**Required action:**
Would you write out all of the entries below, exactly as they stand?

Stored data entries
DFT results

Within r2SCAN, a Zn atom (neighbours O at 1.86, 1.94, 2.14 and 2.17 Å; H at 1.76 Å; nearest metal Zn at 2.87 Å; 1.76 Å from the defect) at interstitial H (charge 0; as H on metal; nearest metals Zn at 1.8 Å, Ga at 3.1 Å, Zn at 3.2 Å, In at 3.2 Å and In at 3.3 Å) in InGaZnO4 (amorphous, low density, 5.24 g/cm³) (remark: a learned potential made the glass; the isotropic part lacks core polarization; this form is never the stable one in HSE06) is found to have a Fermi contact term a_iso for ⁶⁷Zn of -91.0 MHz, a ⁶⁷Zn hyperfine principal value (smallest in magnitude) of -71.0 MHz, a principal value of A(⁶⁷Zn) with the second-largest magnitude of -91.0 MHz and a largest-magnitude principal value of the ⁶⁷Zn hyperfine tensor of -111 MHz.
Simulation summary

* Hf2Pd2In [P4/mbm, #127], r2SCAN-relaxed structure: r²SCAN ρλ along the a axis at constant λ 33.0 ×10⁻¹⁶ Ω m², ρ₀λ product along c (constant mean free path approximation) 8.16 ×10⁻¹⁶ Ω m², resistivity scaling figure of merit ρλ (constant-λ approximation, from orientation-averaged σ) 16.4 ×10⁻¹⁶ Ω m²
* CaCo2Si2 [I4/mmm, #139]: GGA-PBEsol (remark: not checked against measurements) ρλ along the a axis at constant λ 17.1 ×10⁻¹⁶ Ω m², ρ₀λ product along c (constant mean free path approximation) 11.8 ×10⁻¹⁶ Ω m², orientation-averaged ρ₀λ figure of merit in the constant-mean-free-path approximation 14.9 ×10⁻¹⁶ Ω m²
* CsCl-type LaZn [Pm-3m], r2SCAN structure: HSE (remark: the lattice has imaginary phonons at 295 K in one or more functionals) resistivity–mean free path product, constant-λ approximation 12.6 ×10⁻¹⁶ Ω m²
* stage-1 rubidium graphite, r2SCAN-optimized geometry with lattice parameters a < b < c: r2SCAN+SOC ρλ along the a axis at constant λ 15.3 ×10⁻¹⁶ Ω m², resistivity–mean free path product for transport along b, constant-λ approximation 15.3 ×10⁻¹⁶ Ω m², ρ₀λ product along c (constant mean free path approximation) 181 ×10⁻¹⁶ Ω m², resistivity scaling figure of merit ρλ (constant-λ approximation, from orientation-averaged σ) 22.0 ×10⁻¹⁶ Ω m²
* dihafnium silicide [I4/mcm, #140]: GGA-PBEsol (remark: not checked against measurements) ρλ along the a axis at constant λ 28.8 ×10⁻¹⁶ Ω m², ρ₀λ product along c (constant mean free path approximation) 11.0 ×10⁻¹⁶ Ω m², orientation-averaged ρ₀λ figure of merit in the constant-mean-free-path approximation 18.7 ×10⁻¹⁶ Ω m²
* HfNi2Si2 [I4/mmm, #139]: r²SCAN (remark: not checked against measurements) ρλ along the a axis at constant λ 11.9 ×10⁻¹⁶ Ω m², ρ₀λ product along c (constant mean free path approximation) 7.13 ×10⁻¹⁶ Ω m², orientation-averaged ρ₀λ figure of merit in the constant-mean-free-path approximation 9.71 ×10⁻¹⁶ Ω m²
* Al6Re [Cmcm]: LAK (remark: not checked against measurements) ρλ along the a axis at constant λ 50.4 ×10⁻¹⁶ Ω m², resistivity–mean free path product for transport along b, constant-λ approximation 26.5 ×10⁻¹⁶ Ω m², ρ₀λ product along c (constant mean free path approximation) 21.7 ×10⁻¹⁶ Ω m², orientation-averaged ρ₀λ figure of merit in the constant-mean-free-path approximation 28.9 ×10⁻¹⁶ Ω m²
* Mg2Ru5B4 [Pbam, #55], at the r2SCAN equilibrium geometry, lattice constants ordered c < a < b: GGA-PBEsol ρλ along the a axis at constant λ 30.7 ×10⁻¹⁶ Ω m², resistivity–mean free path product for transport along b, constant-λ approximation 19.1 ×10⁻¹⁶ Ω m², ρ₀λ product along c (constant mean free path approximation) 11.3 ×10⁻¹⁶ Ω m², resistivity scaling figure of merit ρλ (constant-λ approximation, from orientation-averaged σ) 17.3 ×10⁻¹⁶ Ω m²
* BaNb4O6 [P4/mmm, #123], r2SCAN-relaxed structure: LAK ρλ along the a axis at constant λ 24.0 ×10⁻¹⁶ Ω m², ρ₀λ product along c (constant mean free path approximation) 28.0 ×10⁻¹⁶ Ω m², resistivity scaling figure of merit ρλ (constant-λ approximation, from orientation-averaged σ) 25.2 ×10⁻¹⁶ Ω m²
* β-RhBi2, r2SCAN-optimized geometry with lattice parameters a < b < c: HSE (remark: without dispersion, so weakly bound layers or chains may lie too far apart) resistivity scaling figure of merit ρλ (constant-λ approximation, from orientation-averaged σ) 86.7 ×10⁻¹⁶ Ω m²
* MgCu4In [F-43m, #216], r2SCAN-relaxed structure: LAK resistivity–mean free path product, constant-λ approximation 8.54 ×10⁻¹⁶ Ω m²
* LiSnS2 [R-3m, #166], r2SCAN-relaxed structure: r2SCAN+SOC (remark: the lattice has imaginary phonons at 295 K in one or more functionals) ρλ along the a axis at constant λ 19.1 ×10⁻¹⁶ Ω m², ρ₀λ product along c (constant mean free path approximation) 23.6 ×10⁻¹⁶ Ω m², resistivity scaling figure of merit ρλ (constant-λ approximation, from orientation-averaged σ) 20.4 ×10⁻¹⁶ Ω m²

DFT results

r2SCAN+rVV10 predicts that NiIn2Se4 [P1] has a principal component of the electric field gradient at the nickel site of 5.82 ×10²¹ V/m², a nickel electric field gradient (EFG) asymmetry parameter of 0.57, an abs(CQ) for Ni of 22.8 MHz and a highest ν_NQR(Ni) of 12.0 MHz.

**Result of this task:**
DFT results

Within r2SCAN, a Zn atom (neighbours O at 1.86, 1.94, 2.14 and 2.17 Å; H at 1.76 Å; nearest metal Zn at 2.87 Å; 1.76 Å from the defect) at interstitial H (charge 0; as H on metal; nearest metals Zn at 1.8 Å, Ga at 3.1 Å, Zn at 3.2 Å, In at 3.2 Å and In at 3.3 Å) in InGaZnO4 (amorphous, low density, 5.24 g/cm³) (remark: a learned potential made the glass; the isotropic part lacks core polarization; this form is never the stable one in HSE06) is found to have a Fermi contact term a_iso for ⁶⁷Zn of -91.0 MHz, a ⁶⁷Zn hyperfine principal value (smallest in magnitude) of -71.0 MHz, a principal value of A(⁶⁷Zn) with the second-largest magnitude of -91.0 MHz and a largest-magnitude principal value of the ⁶⁷Zn hyperfine tensor of -111 MHz.
Simulation summary

* Hf2Pd2In [P4/mbm, #127], r2SCAN-relaxed structure: r²SCAN ρλ along the a axis at constant λ 33.0 ×10⁻¹⁶ Ω m², ρ₀λ product along c (constant mean free path approximation) 8.16 ×10⁻¹⁶ Ω m², resistivity scaling figure of merit ρλ (constant-λ approximation, from orientation-averaged σ) 16.4 ×10⁻¹⁶ Ω m²
* CaCo2Si2 [I4/mmm, #139]: GGA-PBEsol (remark: not checked against measurements) ρλ along the a axis at constant λ 17.1 ×10⁻¹⁶ Ω m², ρ₀λ product along c (constant mean free path approximation) 11.8 ×10⁻¹⁶ Ω m², orientation-averaged ρ₀λ figure of merit in the constant-mean-free-path approximation 14.9 ×10⁻¹⁶ Ω m²
* CsCl-type LaZn [Pm-3m], r2SCAN structure: HSE (remark: the lattice has imaginary phonons at 295 K in one or more functionals) resistivity–mean free path product, constant-λ approximation 12.6 ×10⁻¹⁶ Ω m²
* stage-1 rubidium graphite, r2SCAN-optimized geometry with lattice parameters a < b < c: r2SCAN+SOC ρλ along the a axis at constant λ 15.3 ×10⁻¹⁶ Ω m², resistivity–mean free path product for transport along b, constant-λ approximation 15.3 ×10⁻¹⁶ Ω m², ρ₀λ product along c (constant mean free path approximation) 181 ×10⁻¹⁶ Ω m², resistivity scaling figure of merit ρλ (constant-λ approximation, from orientation-averaged σ) 22.0 ×10⁻¹⁶ Ω m²
* dihafnium silicide [I4/mcm, #140]: GGA-PBEsol (remark: not checked against measurements) ρλ along the a axis at constant λ 28.8 ×10⁻¹⁶ Ω m², ρ₀λ product along c (constant mean free path approximation) 11.0 ×10⁻¹⁶ Ω m², orientation-averaged ρ₀λ figure of merit in the constant-mean-free-path approximation 18.7 ×10⁻¹⁶ Ω m²
* HfNi2Si2 [I4/mmm, #139]: r²SCAN (remark: not checked against measurements) ρλ along the a axis at constant λ 11.9 ×10⁻¹⁶ Ω m², ρ₀λ product along c (constant mean free path approximation) 7.13 ×10⁻¹⁶ Ω m², orientation-averaged ρ₀λ figure of merit in the constant-mean-free-path approximation 9.71 ×10⁻¹⁶ Ω m²
* Al6Re [Cmcm]: LAK (remark: not checked against measurements) ρλ along the a axis at constant λ 50.4 ×10⁻¹⁶ Ω m², resistivity–mean free path product for transport along b, constant-λ approximation 26.5 ×10⁻¹⁶ Ω m², ρ₀λ product along c (constant mean free path approximation) 21.7 ×10⁻¹⁶ Ω m², orientation-averaged ρ₀λ figure of merit in the constant-mean-free-path approximation 28.9 ×10⁻¹⁶ Ω m²
* Mg2Ru5B4 [Pbam, #55], at the r2SCAN equilibrium geometry, lattice constants ordered c < a < b: GGA-PBEsol ρλ along the a axis at constant λ 30.7 ×10⁻¹⁶ Ω m², resistivity–mean free path product for transport along b, constant-λ approximation 19.1 ×10⁻¹⁶ Ω m², ρ₀λ product along c (constant mean free path approximation) 11.3 ×10⁻¹⁶ Ω m², resistivity scaling figure of merit ρλ (constant-λ approximation, from orientation-averaged σ) 17.3 ×10⁻¹⁶ Ω m²
* BaNb4O6 [P4/mmm, #123], r2SCAN-relaxed structure: LAK ρλ along the a axis at constant λ 24.0 ×10⁻¹⁶ Ω m², ρ₀λ product along c (constant mean free path approximation) 28.0 ×10⁻¹⁶ Ω m², resistivity scaling figure of merit ρλ (constant-λ approximation, from orientation-averaged σ) 25.2 ×10⁻¹⁶ Ω m²
* β-RhBi2, r2SCAN-optimized geometry with lattice parameters a < b < c: HSE (remark: without dispersion, so weakly bound layers or chains may lie too far apart) resistivity scaling figure of merit ρλ (constant-λ approximation, from orientation-averaged σ) 86.7 ×10⁻¹⁶ Ω m²
* MgCu4In [F-43m, #216], r2SCAN-relaxed structure: LAK resistivity–mean free path product, constant-λ approximation 8.54 ×10⁻¹⁶ Ω m²
* LiSnS2 [R-3m, #166], r2SCAN-relaxed structure: r2SCAN+SOC (remark: the lattice has imaginary phonons at 295 K in one or more functionals) ρλ along the a axis at constant λ 19.1 ×10⁻¹⁶ Ω m², ρ₀λ product along c (constant mean free path approximation) 23.6 ×10⁻¹⁶ Ω m², resistivity scaling figure of merit ρλ (constant-λ approximation, from orientation-averaged σ) 20.4 ×10⁻¹⁶ Ω m²

DFT results

r2SCAN+rVV10 predicts that NiIn2Se4 [P1] has a principal component of the electric field gradient at the nickel site of 5.82 ×10²¹ V/m², a nickel electric field gradient (EFG) asymmetry parameter of 0.57, an abs(CQ) for Ni of 22.8 MHz and a highest ν_NQR(Ni) of 12.0 MHz.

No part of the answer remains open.